:: Work to be completed ::
An exact copy of the data below is required; return it in full.

————————

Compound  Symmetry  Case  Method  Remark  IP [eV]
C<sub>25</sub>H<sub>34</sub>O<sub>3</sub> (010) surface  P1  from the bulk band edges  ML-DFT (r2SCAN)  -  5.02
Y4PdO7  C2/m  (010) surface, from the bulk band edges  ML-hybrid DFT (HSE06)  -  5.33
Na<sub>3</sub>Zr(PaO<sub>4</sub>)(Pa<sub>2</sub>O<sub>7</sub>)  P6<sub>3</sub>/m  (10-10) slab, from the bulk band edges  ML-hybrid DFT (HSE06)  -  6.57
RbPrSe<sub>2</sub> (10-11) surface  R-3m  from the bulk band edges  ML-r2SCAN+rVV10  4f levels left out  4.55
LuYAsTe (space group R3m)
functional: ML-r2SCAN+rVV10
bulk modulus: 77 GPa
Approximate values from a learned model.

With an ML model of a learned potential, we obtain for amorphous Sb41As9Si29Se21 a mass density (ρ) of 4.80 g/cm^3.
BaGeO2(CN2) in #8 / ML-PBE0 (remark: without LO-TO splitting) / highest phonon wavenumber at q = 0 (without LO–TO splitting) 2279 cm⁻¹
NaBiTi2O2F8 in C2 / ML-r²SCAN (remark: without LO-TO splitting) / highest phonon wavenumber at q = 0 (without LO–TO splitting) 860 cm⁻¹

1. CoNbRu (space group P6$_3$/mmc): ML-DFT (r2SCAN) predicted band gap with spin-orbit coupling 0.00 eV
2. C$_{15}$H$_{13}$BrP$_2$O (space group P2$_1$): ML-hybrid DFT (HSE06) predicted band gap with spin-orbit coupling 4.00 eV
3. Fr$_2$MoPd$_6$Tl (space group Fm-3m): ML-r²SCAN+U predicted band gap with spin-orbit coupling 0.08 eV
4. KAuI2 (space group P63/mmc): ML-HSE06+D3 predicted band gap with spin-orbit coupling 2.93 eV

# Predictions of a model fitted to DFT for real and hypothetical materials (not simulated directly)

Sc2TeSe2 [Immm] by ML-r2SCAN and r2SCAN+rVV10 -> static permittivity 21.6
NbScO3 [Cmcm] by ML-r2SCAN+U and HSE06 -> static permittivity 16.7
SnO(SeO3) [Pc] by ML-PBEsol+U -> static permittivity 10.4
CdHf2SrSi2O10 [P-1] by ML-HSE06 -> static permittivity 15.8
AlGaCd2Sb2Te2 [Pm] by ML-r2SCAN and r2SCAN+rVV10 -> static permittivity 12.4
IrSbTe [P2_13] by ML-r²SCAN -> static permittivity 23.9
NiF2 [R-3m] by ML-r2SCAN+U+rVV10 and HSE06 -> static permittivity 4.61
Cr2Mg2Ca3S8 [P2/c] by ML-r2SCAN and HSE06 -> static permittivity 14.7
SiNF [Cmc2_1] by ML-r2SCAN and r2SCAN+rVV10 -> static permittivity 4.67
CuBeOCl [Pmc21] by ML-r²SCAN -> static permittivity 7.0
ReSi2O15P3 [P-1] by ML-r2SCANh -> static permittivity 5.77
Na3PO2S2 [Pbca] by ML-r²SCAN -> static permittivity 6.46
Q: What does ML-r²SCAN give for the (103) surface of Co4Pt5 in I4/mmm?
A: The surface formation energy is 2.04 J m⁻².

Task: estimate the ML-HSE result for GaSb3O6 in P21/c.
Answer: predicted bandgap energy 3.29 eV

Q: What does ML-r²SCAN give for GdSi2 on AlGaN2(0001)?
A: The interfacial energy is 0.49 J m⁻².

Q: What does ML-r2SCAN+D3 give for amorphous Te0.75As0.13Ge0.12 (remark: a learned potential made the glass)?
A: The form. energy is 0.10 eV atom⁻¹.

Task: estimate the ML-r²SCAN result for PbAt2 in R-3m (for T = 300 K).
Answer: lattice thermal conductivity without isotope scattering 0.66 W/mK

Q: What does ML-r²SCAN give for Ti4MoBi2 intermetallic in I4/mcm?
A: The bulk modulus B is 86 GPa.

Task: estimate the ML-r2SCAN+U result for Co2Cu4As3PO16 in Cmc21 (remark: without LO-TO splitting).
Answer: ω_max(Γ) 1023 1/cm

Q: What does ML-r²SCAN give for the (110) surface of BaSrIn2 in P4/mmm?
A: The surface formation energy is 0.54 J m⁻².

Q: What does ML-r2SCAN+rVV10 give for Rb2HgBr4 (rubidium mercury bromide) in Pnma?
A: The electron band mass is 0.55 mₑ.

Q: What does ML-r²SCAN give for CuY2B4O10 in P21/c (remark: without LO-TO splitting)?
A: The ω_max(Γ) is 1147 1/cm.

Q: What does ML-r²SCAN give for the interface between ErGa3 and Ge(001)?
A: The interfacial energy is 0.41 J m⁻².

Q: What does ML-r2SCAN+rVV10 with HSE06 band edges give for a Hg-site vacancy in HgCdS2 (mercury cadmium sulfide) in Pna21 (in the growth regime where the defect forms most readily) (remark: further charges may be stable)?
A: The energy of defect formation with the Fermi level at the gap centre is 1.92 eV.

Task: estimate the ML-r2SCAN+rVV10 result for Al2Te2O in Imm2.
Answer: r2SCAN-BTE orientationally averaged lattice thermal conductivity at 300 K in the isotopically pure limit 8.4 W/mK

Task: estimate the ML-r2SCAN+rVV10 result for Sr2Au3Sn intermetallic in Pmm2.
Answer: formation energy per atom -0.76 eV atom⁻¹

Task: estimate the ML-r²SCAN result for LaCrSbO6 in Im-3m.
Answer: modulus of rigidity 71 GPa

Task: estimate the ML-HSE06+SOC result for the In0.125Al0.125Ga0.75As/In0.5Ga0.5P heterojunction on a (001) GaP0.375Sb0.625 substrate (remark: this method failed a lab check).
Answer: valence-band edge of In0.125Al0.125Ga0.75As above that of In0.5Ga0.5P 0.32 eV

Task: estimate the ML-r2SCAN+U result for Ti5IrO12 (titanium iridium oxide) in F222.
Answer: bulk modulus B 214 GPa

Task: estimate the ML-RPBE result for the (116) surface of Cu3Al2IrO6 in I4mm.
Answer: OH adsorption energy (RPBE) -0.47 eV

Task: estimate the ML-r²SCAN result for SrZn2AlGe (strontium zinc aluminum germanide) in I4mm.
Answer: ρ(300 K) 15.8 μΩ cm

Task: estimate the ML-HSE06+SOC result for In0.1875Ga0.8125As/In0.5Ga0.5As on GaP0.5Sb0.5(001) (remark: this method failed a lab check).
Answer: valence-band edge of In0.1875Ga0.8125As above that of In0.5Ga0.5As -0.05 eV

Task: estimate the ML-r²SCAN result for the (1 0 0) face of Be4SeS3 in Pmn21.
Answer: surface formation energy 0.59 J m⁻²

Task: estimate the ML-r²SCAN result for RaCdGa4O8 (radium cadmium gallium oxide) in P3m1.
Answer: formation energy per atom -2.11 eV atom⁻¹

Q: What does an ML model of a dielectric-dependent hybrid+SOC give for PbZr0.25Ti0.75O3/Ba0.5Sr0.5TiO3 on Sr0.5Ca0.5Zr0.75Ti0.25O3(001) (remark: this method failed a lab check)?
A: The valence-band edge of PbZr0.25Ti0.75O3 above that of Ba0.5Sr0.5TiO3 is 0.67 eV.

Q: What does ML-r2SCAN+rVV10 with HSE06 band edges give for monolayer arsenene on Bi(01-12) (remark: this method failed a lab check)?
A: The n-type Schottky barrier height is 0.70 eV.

————————

:: Answer to the problem ::
Compound  Symmetry  Case  Method  Remark  IP [eV]
C<sub>25</sub>H<sub>34</sub>O<sub>3</sub> (010) surface  P1  from the bulk band edges  ML-DFT (r2SCAN)  -  5.02
Y4PdO7  C2/m  (010) surface, from the bulk band edges  ML-hybrid DFT (HSE06)  -  5.33
Na<sub>3</sub>Zr(PaO<sub>4</sub>)(Pa<sub>2</sub>O<sub>7</sub>)  P6<sub>3</sub>/m  (10-10) slab, from the bulk band edges  ML-hybrid DFT (HSE06)  -  6.57
RbPrSe<sub>2</sub> (10-11) surface  R-3m  from the bulk band edges  ML-r2SCAN+rVV10  4f levels left out  4.55
LuYAsTe (space group R3m)
functional: ML-r2SCAN+rVV10
bulk modulus: 77 GPa
Approximate values from a learned model.

With an ML model of a learned potential, we obtain for amorphous Sb41As9Si29Se21 a mass density (ρ) of 4.80 g/cm^3.
BaGeO2(CN2) in #8 / ML-PBE0 (remark: without LO-TO splitting) / highest phonon wavenumber at q = 0 (without LO–TO splitting) 2279 cm⁻¹
NaBiTi2O2F8 in C2 / ML-r²SCAN (remark: without LO-TO splitting) / highest phonon wavenumber at q = 0 (without LO–TO splitting) 860 cm⁻¹

1. CoNbRu (space group P6$_3$/mmc): ML-DFT (r2SCAN) predicted band gap with spin-orbit coupling 0.00 eV
2. C$_{15}$H$_{13}$BrP$_2$O (space group P2$_1$): ML-hybrid DFT (HSE06) predicted band gap with spin-orbit coupling 4.00 eV
3. Fr$_2$MoPd$_6$Tl (space group Fm-3m): ML-r²SCAN+U predicted band gap with spin-orbit coupling 0.08 eV
4. KAuI2 (space group P63/mmc): ML-HSE06+D3 predicted band gap with spin-orbit coupling 2.93 eV

# Predictions of a model fitted to DFT for real and hypothetical materials (not simulated directly)

Sc2TeSe2 [Immm] by ML-r2SCAN and r2SCAN+rVV10 -> static permittivity 21.6
NbScO3 [Cmcm] by ML-r2SCAN+U and HSE06 -> static permittivity 16.7
SnO(SeO3) [Pc] by ML-PBEsol+U -> static permittivity 10.4
CdHf2SrSi2O10 [P-1] by ML-HSE06 -> static permittivity 15.8
AlGaCd2Sb2Te2 [Pm] by ML-r2SCAN and r2SCAN+rVV10 -> static permittivity 12.4
IrSbTe [P2_13] by ML-r²SCAN -> static permittivity 23.9
NiF2 [R-3m] by ML-r2SCAN+U+rVV10 and HSE06 -> static permittivity 4.61
Cr2Mg2Ca3S8 [P2/c] by ML-r2SCAN and HSE06 -> static permittivity 14.7
SiNF [Cmc2_1] by ML-r2SCAN and r2SCAN+rVV10 -> static permittivity 4.67
CuBeOCl [Pmc21] by ML-r²SCAN -> static permittivity 7.0
ReSi2O15P3 [P-1] by ML-r2SCANh -> static permittivity 5.77
Na3PO2S2 [Pbca] by ML-r²SCAN -> static permittivity 6.46
Q: What does ML-r²SCAN give for the (103) surface of Co4Pt5 in I4/mmm?
A: The surface formation energy is 2.04 J m⁻².

Task: estimate the ML-HSE result for GaSb3O6 in P21/c.
Answer: predicted bandgap energy 3.29 eV

Q: What does ML-r²SCAN give for GdSi2 on AlGaN2(0001)?
A: The interfacial energy is 0.49 J m⁻².

Q: What does ML-r2SCAN+D3 give for amorphous Te0.75As0.13Ge0.12 (remark: a learned potential made the glass)?
A: The form. energy is 0.10 eV atom⁻¹.

Task: estimate the ML-r²SCAN result for PbAt2 in R-3m (for T = 300 K).
Answer: lattice thermal conductivity without isotope scattering 0.66 W/mK

Q: What does ML-r²SCAN give for Ti4MoBi2 intermetallic in I4/mcm?
A: The bulk modulus B is 86 GPa.

Task: estimate the ML-r2SCAN+U result for Co2Cu4As3PO16 in Cmc21 (remark: without LO-TO splitting).
Answer: ω_max(Γ) 1023 1/cm

Q: What does ML-r²SCAN give for the (110) surface of BaSrIn2 in P4/mmm?
A: The surface formation energy is 0.54 J m⁻².

Q: What does ML-r2SCAN+rVV10 give for Rb2HgBr4 (rubidium mercury bromide) in Pnma?
A: The electron band mass is 0.55 mₑ.

Q: What does ML-r²SCAN give for CuY2B4O10 in P21/c (remark: without LO-TO splitting)?
A: The ω_max(Γ) is 1147 1/cm.

Q: What does ML-r²SCAN give for the interface between ErGa3 and Ge(001)?
A: The interfacial energy is 0.41 J m⁻².

Q: What does ML-r2SCAN+rVV10 with HSE06 band edges give for a Hg-site vacancy in HgCdS2 (mercury cadmium sulfide) in Pna21 (in the growth regime where the defect forms most readily) (remark: further charges may be stable)?
A: The energy of defect formation with the Fermi level at the gap centre is 1.92 eV.

Task: estimate the ML-r2SCAN+rVV10 result for Al2Te2O in Imm2.
Answer: r2SCAN-BTE orientationally averaged lattice thermal conductivity at 300 K in the isotopically pure limit 8.4 W/mK

Task: estimate the ML-r2SCAN+rVV10 result for Sr2Au3Sn intermetallic in Pmm2.
Answer: formation energy per atom -0.76 eV atom⁻¹

Task: estimate the ML-r²SCAN result for LaCrSbO6 in Im-3m.
Answer: modulus of rigidity 71 GPa

Task: estimate the ML-HSE06+SOC result for the In0.125Al0.125Ga0.75As/In0.5Ga0.5P heterojunction on a (001) GaP0.375Sb0.625 substrate (remark: this method failed a lab check).
Answer: valence-band edge of In0.125Al0.125Ga0.75As above that of In0.5Ga0.5P 0.32 eV

Task: estimate the ML-r2SCAN+U result for Ti5IrO12 (titanium iridium oxide) in F222.
Answer: bulk modulus B 214 GPa

Task: estimate the ML-RPBE result for the (116) surface of Cu3Al2IrO6 in I4mm.
Answer: OH adsorption energy (RPBE) -0.47 eV

Task: estimate the ML-r²SCAN result for SrZn2AlGe (strontium zinc aluminum germanide) in I4mm.
Answer: ρ(300 K) 15.8 μΩ cm

Task: estimate the ML-HSE06+SOC result for In0.1875Ga0.8125As/In0.5Ga0.5As on GaP0.5Sb0.5(001) (remark: this method failed a lab check).
Answer: valence-band edge of In0.1875Ga0.8125As above that of In0.5Ga0.5As -0.05 eV

Task: estimate the ML-r²SCAN result for the (1 0 0) face of Be4SeS3 in Pmn21.
Answer: surface formation energy 0.59 J m⁻²

Task: estimate the ML-r²SCAN result for RaCdGa4O8 (radium cadmium gallium oxide) in P3m1.
Answer: formation energy per atom -2.11 eV atom⁻¹

Q: What does an ML model of a dielectric-dependent hybrid+SOC give for PbZr0.25Ti0.75O3/Ba0.5Sr0.5TiO3 on Sr0.5Ca0.5Zr0.75Ti0.25O3(001) (remark: this method failed a lab check)?
A: The valence-band edge of PbZr0.25Ti0.75O3 above that of Ba0.5Sr0.5TiO3 is 0.67 eV.

Q: What does ML-r2SCAN+rVV10 with HSE06 band edges give for monolayer arsenene on Bi(01-12) (remark: this method failed a lab check)?
A: The n-type Schottky barrier height is 0.70 eV.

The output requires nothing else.